Reproduce all of the data, making sure that no line differs from the original.

/---

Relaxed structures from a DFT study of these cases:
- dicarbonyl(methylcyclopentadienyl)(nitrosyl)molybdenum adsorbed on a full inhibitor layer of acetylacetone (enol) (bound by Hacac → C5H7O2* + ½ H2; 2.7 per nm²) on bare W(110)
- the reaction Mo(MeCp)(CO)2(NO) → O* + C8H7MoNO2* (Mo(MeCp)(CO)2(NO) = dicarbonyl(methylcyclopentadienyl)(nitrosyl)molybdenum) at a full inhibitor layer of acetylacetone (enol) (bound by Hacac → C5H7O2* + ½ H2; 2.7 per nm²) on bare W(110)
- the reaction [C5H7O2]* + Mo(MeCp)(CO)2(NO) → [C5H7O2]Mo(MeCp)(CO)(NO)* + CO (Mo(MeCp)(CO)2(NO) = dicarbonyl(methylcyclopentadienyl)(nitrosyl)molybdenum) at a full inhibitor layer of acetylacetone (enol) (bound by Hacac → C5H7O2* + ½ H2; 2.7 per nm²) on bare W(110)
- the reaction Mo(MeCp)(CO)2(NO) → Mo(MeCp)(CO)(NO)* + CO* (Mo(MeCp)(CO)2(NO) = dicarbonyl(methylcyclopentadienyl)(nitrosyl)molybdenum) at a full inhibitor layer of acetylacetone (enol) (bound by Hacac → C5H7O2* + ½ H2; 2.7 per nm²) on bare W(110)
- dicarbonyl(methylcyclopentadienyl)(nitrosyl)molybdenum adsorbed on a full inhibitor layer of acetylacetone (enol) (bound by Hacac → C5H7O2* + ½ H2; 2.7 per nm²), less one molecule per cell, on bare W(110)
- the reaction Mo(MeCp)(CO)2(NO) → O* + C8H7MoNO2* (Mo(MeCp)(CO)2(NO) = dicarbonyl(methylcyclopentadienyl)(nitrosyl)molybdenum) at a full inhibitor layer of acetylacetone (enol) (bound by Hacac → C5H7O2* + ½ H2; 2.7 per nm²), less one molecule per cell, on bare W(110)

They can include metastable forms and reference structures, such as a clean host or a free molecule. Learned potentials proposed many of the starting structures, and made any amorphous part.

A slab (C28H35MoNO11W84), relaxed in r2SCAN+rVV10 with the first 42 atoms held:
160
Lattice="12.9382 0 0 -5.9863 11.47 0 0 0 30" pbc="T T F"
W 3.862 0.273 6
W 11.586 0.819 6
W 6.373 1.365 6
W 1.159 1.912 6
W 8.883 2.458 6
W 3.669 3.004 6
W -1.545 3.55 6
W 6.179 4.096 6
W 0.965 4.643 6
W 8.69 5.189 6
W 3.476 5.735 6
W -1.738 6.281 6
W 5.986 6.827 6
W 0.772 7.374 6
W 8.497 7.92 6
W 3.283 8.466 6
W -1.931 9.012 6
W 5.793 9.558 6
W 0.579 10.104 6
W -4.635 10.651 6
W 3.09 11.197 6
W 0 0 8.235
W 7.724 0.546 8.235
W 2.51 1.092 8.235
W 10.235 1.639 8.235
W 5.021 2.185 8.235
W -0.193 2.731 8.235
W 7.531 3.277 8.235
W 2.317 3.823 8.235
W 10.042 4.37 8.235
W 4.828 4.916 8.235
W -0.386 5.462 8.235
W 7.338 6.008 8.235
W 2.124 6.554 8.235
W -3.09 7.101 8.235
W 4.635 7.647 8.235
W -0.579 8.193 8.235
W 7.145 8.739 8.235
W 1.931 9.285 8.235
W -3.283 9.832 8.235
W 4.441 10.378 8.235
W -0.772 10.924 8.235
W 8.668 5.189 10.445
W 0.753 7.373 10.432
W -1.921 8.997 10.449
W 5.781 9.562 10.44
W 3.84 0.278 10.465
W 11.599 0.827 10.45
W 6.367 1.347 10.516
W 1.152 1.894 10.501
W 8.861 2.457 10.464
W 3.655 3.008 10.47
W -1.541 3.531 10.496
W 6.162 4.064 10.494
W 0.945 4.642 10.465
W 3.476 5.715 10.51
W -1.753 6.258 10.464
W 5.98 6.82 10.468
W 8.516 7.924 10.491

\---

Expected output -
Relaxed structures from a DFT study of these cases:
- dicarbonyl(methylcyclopentadienyl)(nitrosyl)molybdenum adsorbed on a full inhibitor layer of acetylacetone (enol) (bound by Hacac → C5H7O2* + ½ H2; 2.7 per nm²) on bare W(110)
- the reaction Mo(MeCp)(CO)2(NO) → O* + C8H7MoNO2* (Mo(MeCp)(CO)2(NO) = dicarbonyl(methylcyclopentadienyl)(nitrosyl)molybdenum) at a full inhibitor layer of acetylacetone (enol) (bound by Hacac → C5H7O2* + ½ H2; 2.7 per nm²) on bare W(110)
- the reaction [C5H7O2]* + Mo(MeCp)(CO)2(NO) → [C5H7O2]Mo(MeCp)(CO)(NO)* + CO (Mo(MeCp)(CO)2(NO) = dicarbonyl(methylcyclopentadienyl)(nitrosyl)molybdenum) at a full inhibitor layer of acetylacetone (enol) (bound by Hacac → C5H7O2* + ½ H2; 2.7 per nm²) on bare W(110)
- the reaction Mo(MeCp)(CO)2(NO) → Mo(MeCp)(CO)(NO)* + CO* (Mo(MeCp)(CO)2(NO) = dicarbonyl(methylcyclopentadienyl)(nitrosyl)molybdenum) at a full inhibitor layer of acetylacetone (enol) (bound by Hacac → C5H7O2* + ½ H2; 2.7 per nm²) on bare W(110)
- dicarbonyl(methylcyclopentadienyl)(nitrosyl)molybdenum adsorbed on a full inhibitor layer of acetylacetone (enol) (bound by Hacac → C5H7O2* + ½ H2; 2.7 per nm²), less one molecule per cell, on bare W(110)
- the reaction Mo(MeCp)(CO)2(NO) → O* + C8H7MoNO2* (Mo(MeCp)(CO)2(NO) = dicarbonyl(methylcyclopentadienyl)(nitrosyl)molybdenum) at a full inhibitor layer of acetylacetone (enol) (bound by Hacac → C5H7O2* + ½ H2; 2.7 per nm²), less one molecule per cell, on bare W(110)

They can include metastable forms and reference structures, such as a clean host or a free molecule. Learned potentials proposed many of the starting structures, and made any amorphous part.

A slab (C28H35MoNO11W84), relaxed in r2SCAN+rVV10 with the first 42 atoms held:
160
Lattice="12.9382 0 0 -5.9863 11.47 0 0 0 30" pbc="T T F"
W 3.862 0.273 6
W 11.586 0.819 6
W 6.373 1.365 6
W 1.159 1.912 6
W 8.883 2.458 6
W 3.669 3.004 6
W -1.545 3.55 6
W 6.179 4.096 6
W 0.965 4.643 6
W 8.69 5.189 6
W 3.476 5.735 6
W -1.738 6.281 6
W 5.986 6.827 6
W 0.772 7.374 6
W 8.497 7.92 6
W 3.283 8.466 6
W -1.931 9.012 6
W 5.793 9.558 6
W 0.579 10.104 6
W -4.635 10.651 6
W 3.09 11.197 6
W 0 0 8.235
W 7.724 0.546 8.235
W 2.51 1.092 8.235
W 10.235 1.639 8.235
W 5.021 2.185 8.235
W -0.193 2.731 8.235
W 7.531 3.277 8.235
W 2.317 3.823 8.235
W 10.042 4.37 8.235
W 4.828 4.916 8.235
W -0.386 5.462 8.235
W 7.338 6.008 8.235
W 2.124 6.554 8.235
W -3.09 7.101 8.235
W 4.635 7.647 8.235
W -0.579 8.193 8.235
W 7.145 8.739 8.235
W 1.931 9.285 8.235
W -3.283 9.832 8.235
W 4.441 10.378 8.235
W -0.772 10.924 8.235
W 8.668 5.189 10.445
W 0.753 7.373 10.432
W -1.921 8.997 10.449
W 5.781 9.562 10.44
W 3.84 0.278 10.465
W 11.599 0.827 10.45
W 6.367 1.347 10.516
W 1.152 1.894 10.501
W 8.861 2.457 10.464
W 3.655 3.008 10.47
W -1.541 3.531 10.496
W 6.162 4.064 10.494
W 0.945 4.642 10.465
W 3.476 5.715 10.51
W -1.753 6.258 10.464
W 5.98 6.82 10.468
W 8.516 7.924 10.491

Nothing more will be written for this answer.